[WHAT THE EXERCISE ASKS]: In the data below, find the line that contains "Mo3Bi4Ca3Ba9O19 (space group" and the line that contains "Ti2GeSi2Te (space group". Copy both, plus every line between them, exactly.

*** DATA SHOWN Section Begins ***

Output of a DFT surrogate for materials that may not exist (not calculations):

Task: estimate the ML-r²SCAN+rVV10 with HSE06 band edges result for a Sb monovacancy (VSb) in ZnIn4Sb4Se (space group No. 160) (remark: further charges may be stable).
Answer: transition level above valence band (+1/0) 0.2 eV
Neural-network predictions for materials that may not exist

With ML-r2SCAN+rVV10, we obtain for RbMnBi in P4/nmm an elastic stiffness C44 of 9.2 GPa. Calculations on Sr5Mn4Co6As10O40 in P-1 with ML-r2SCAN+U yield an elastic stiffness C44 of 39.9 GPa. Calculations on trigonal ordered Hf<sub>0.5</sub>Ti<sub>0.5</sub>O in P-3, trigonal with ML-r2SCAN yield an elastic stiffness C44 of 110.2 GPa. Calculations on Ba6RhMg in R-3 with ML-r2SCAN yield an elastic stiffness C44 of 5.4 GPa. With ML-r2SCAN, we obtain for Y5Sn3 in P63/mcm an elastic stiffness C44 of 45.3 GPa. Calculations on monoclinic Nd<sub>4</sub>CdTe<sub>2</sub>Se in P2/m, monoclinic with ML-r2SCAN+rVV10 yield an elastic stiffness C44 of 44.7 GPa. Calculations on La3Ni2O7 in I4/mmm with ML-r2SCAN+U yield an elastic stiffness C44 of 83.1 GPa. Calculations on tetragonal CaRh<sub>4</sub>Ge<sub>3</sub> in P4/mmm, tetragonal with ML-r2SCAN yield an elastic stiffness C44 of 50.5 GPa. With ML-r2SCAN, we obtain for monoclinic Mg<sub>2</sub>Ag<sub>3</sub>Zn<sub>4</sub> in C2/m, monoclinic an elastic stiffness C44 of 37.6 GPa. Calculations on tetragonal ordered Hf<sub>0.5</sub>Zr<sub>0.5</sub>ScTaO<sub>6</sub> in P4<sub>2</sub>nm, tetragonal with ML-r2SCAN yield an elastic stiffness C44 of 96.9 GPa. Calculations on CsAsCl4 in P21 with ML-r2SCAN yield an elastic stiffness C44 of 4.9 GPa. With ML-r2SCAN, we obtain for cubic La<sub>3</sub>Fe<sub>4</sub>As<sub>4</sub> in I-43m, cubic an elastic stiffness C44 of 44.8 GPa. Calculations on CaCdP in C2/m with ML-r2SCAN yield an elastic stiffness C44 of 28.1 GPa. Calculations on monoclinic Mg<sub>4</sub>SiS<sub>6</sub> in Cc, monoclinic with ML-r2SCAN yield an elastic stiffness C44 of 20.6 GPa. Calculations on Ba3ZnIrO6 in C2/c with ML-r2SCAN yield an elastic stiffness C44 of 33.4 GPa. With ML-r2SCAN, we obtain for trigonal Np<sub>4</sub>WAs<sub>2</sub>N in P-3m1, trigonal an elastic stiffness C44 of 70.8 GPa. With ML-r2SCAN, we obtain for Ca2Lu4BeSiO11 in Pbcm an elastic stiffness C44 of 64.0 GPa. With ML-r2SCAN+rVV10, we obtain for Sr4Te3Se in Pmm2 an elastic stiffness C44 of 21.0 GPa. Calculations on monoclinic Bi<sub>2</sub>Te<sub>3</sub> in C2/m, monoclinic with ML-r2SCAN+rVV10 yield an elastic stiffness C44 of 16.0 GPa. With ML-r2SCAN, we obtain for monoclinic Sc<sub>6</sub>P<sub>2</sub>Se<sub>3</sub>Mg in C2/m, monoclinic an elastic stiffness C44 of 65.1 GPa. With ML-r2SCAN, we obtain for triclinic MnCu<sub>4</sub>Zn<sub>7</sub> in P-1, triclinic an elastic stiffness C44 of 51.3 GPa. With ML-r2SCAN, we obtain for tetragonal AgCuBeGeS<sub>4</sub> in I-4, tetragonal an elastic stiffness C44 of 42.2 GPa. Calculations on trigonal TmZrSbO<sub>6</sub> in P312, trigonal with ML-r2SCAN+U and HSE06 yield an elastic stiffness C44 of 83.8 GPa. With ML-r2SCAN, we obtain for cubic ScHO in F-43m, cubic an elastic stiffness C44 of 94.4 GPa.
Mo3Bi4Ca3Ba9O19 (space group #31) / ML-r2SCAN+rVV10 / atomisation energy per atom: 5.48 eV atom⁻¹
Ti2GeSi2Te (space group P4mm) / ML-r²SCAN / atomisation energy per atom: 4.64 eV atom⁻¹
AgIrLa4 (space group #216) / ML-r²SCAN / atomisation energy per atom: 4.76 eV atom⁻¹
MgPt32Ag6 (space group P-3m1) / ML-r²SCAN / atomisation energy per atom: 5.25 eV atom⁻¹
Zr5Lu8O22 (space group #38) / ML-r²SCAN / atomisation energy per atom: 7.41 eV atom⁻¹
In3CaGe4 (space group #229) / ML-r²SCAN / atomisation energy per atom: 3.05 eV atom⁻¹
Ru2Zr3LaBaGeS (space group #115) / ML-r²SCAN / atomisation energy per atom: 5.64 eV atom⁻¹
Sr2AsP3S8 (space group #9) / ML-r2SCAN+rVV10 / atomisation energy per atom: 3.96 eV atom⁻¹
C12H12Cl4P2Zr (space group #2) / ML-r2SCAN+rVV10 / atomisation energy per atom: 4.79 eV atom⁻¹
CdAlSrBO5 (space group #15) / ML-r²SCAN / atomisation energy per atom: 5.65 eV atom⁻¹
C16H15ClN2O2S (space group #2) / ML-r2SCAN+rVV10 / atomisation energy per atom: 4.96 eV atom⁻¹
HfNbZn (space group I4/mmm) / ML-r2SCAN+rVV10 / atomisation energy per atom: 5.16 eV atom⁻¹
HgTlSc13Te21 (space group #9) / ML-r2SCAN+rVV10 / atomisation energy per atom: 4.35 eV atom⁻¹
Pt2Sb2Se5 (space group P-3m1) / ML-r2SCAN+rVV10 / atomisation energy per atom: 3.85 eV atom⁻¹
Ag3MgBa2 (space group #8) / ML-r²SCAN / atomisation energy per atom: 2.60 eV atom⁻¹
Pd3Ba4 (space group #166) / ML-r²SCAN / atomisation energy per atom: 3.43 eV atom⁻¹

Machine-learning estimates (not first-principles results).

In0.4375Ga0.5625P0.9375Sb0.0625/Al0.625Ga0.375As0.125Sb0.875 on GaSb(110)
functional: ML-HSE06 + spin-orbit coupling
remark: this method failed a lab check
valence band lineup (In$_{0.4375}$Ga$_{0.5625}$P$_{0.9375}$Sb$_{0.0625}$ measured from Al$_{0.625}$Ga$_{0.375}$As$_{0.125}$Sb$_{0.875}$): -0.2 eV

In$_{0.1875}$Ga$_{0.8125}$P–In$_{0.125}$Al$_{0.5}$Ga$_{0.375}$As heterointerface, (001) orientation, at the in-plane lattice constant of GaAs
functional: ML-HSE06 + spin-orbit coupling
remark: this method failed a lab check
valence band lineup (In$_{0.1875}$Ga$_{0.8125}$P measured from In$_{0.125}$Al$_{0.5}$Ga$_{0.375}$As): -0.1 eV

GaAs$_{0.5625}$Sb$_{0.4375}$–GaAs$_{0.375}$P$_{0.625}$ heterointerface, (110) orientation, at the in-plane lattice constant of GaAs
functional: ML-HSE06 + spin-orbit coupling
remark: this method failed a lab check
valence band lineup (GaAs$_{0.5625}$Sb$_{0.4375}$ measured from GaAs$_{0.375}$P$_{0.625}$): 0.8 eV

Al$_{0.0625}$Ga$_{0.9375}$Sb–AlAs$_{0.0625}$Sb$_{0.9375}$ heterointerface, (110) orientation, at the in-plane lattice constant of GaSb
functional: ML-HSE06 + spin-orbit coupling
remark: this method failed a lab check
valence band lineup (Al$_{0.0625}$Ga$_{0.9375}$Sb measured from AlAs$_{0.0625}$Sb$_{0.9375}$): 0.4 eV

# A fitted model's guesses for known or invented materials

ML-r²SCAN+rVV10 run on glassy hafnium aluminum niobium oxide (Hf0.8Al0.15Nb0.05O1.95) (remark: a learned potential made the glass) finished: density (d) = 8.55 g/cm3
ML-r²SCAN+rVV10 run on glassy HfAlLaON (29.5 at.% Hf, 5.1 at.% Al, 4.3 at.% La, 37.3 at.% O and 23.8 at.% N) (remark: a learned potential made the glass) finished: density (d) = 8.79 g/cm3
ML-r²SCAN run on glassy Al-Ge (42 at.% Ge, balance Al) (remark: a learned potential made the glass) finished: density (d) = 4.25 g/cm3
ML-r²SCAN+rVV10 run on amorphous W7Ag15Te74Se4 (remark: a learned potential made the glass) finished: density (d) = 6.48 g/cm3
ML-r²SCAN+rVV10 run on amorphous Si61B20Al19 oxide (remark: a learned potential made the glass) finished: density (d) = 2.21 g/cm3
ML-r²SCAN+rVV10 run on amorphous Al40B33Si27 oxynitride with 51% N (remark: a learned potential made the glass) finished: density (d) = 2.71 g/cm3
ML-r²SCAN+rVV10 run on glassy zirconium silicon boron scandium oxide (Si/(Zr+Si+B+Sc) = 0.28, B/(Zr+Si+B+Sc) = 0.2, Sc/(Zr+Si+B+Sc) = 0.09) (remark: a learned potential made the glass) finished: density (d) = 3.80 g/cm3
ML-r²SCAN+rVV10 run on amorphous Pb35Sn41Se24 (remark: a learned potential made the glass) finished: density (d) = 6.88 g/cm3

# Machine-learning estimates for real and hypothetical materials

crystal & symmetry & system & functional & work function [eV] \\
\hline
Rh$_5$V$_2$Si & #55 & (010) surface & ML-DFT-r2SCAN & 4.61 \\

*** DATA SHOWN Section Ends ***

[ANSWER BOX]:
Mo3Bi4Ca3Ba9O19 (space group #31) / ML-r2SCAN+rVV10 / atomisation energy per atom: 5.48 eV atom⁻¹
Ti2GeSi2Te (space group P4mm) / ML-r²SCAN / atomisation energy per atom: 4.64 eV atom⁻¹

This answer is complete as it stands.